*Directions*
From the first line to the last, retype the data below exactly.

*The data*
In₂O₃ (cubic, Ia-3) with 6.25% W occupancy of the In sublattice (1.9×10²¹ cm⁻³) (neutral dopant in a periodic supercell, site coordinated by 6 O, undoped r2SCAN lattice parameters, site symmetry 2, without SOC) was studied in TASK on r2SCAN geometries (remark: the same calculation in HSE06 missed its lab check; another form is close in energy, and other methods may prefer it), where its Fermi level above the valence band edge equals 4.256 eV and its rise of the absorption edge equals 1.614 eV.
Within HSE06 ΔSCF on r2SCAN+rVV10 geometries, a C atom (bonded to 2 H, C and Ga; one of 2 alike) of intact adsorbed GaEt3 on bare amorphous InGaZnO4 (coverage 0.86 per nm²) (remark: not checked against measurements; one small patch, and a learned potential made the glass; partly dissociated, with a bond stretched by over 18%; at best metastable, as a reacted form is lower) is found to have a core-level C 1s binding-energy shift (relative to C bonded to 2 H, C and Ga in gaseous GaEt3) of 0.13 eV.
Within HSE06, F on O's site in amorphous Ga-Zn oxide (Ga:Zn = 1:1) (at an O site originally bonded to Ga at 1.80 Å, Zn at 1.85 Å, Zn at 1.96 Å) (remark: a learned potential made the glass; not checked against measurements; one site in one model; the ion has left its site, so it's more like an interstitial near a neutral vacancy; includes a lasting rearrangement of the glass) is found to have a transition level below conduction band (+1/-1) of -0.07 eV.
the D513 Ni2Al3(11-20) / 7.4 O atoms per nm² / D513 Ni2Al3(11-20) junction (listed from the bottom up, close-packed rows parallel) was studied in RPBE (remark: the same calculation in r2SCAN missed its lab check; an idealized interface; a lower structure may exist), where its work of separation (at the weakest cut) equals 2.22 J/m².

*Output of the exercise*
In₂O₃ (cubic, Ia-3) with 6.25% W occupancy of the In sublattice (1.9×10²¹ cm⁻³) (neutral dopant in a periodic supercell, site coordinated by 6 O, undoped r2SCAN lattice parameters, site symmetry 2, without SOC) was studied in TASK on r2SCAN geometries (remark: the same calculation in HSE06 missed its lab check; another form is close in energy, and other methods may prefer it), where its Fermi level above the valence band edge equals 4.256 eV and its rise of the absorption edge equals 1.614 eV.
Within HSE06 ΔSCF on r2SCAN+rVV10 geometries, a C atom (bonded to 2 H, C and Ga; one of 2 alike) of intact adsorbed GaEt3 on bare amorphous InGaZnO4 (coverage 0.86 per nm²) (remark: not checked against measurements; one small patch, and a learned potential made the glass; partly dissociated, with a bond stretched by over 18%; at best metastable, as a reacted form is lower) is found to have a core-level C 1s binding-energy shift (relative to C bonded to 2 H, C and Ga in gaseous GaEt3) of 0.13 eV.
Within HSE06, F on O's site in amorphous Ga-Zn oxide (Ga:Zn = 1:1) (at an O site originally bonded to Ga at 1.80 Å, Zn at 1.85 Å, Zn at 1.96 Å) (remark: a learned potential made the glass; not checked against measurements; one site in one model; the ion has left its site, so it's more like an interstitial near a neutral vacancy; includes a lasting rearrangement of the glass) is found to have a transition level below conduction band (+1/-1) of -0.07 eV.
the D513 Ni2Al3(11-20) / 7.4 O atoms per nm² / D513 Ni2Al3(11-20) junction (listed from the bottom up, close-packed rows parallel) was studied in RPBE (remark: the same calculation in r2SCAN missed its lab check; an idealized interface; a lower structure may exist), where its work of separation (at the weakest cut) equals 2.22 J/m².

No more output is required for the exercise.